**WHAT IS REQUIRED**.
Take the data from its first line. Print each line exactly until the line containing "At the r2SCAN level, a neutral missing" has been printed too.
[LISTED ENTRIES Boundary: Start]
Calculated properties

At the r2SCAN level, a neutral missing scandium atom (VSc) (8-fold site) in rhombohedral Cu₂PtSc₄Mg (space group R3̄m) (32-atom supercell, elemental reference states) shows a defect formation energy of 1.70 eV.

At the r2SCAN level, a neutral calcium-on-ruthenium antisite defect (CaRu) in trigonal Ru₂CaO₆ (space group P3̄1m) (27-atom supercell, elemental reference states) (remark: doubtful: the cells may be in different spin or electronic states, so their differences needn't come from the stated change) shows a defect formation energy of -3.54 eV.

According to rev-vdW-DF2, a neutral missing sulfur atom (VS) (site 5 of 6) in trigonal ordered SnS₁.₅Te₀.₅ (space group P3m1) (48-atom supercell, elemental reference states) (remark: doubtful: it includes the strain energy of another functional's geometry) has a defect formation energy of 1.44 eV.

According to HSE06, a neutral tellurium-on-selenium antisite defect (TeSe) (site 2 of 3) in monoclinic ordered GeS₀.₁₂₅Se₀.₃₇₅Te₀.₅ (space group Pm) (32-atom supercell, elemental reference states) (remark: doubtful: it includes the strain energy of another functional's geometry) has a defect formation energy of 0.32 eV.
[LISTED ENTRIES Boundary: End]
**ANSWER TO THIS PROBLEM**.
Calculated properties

At the r2SCAN level, a neutral missing scandium atom (VSc) (8-fold site) in rhombohedral Cu₂PtSc₄Mg (space group R3̄m) (32-atom supercell, elemental reference states) shows a defect formation energy of 1.70 eV.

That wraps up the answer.